■ WORK REQUEST ■
Look below for the line that contains "interstitial N at", then copy it and each following line exactly, through and including the line that contains "MoSi2: -4.77 eV".

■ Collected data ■
Calculated properties

interstitial F at the coincidence interface of tetragonal MoSi2(110) with Ta-terminated WC-type TaN(0001), one solute atom per 0.71 nm², matched at 4:9 surface cells, rotated by 0.1°, TaN strained by 2.8% and 2.5% | RPBE (remark: not checked against measurements; an idealized interface, with no sites tried inside the TaN) | energy of the solute at its most stable segregation site minus that at an interstitial site in bulk MoSi2: -3.80 eV
interstitial O at the coincidence interface of tetragonal MoSi2(110) with Ru(0001), 1 solute per 1.24 nm², 7:19 surface unit cell match, twist angle 4.2°, Ru strain 1.6% and 1.3% | DFT-PBEsol (remark: not checked against measurements; an idealized interface, with no sites tried inside the Ru) | energy of the solute at its most stable segregation site minus that at an interstitial site in bulk MoSi2: -1.44 eV
tetragonal-phase MoSi2(110) / TiN(111) (N-terminated) coincidence interface containing interstitial B, solute coverage 1 atom per 0.71 nm², 4:9 coincidence cell, 0.1° rotation, TiN strained 0.9% and 0.6% | RPBE (remark: not checked against measurements; an idealized interface, with no sites tried inside the TiN) | energy of the solute at its most stable segregation site minus that at an interstitial site in bulk MoSi2: -2.79 eV
B interstitial at the coincidence-lattice interface between tetragonal MoSi2(110) and Si-terminated 3C-SiC(111), solute coverage 1 atom per 0.71 nm², 4:9 coincidence cell, 0.1° rotation, SiC strained -2% and -2.3% | DFT-r2SCAN (remark: not checked against measurements; an idealized interface, with no sites tried inside the SiC) | energy of the solute at its most stable segregation site minus that at an interstitial site in bulk MoSi2: -1.87 eV
interstitial F at the coincidence interface of tetragonal MoSi2(110) with Ti(0001), 1 solute per 0.71 nm², 4:9 surface unit cell match, twist angle 0.1°, Ti strain 2.8% and 2.5% | RPBE (remark: not checked against measurements; an idealized interface, with no sites tried inside the Ti) | energy of the solute at its most stable segregation site minus that at an interstitial site in bulk MoSi2: -5.64 eV
interstitial H at the metastable form of the coincidence interface of tetragonal MoSi2(110) with O-terminated α-quartz SiO2(0001), solute coverage 1 atom per 1.59 nm², 9:7 coincidence cell, 19° rotation, SiO2 strained 4.4% and 4% | DFT-PBEsol (remark: not checked against measurements; an idealized interface, with no sites tried inside the SiO2; the partner has distorted; the clean interface may be only metastable) | energy of the solute at its most stable segregation site minus that at an interstitial site in bulk MoSi2: -1.70 eV
interstitial N at the (112)[1-10] symmetric tilt grain boundary in C11b MoSi2, one solute atom per 0.82 nm² | DFT-PBEsol (remark: not checked against measurements) | energy of the solute at its most stable segregation site minus that at an interstitial site in bulk MoSi2: -1.23 eV
interstitial O at the coincidence interface of tetragonal MoSi2(110) with bcc Ta(110), one solute atom per 1.06 nm², matched at 3:7 surface cells, rotated by 24.7°, Ta strained by 1.4% and -3.1% | DFT-PBEsol (remark: not checked against measurements; an idealized interface, with no sites tried inside the Ta) | energy of the solute at its most stable segregation site minus that at an interstitial site in bulk MoSi2: -4.77 eV
interstitial C at the coincidence interface of tetragonal MoSi2(110) with β-Si3N4(0001), solute coverage 1 atom per 0.53 nm², 3:1 coincidence cell, 29.9° rotation, Si3N4 strained 3.1% and 2.8% | DFT-r2SCAN (remark: not checked against measurements; an idealized interface, with no sites tried inside the Si3N4) | energy of the solute at its most stable segregation site minus that at an interstitial site in bulk MoSi2: -4.98 eV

■ WRITTEN ANSWER ■
interstitial N at the (112)[1-10] symmetric tilt grain boundary in C11b MoSi2, one solute atom per 0.82 nm² | DFT-PBEsol (remark: not checked against measurements) | energy of the solute at its most stable segregation site minus that at an interstitial site in bulk MoSi2: -1.23 eV
interstitial O at the coincidence interface of tetragonal MoSi2(110) with bcc Ta(110), one solute atom per 1.06 nm², matched at 3:7 surface cells, rotated by 24.7°, Ta strained by 1.4% and -3.1% | DFT-PBEsol (remark: not checked against measurements; an idealized interface, with no sites tried inside the Ta) | energy of the solute at its most stable segregation site minus that at an interstitial site in bulk MoSi2: -4.77 eV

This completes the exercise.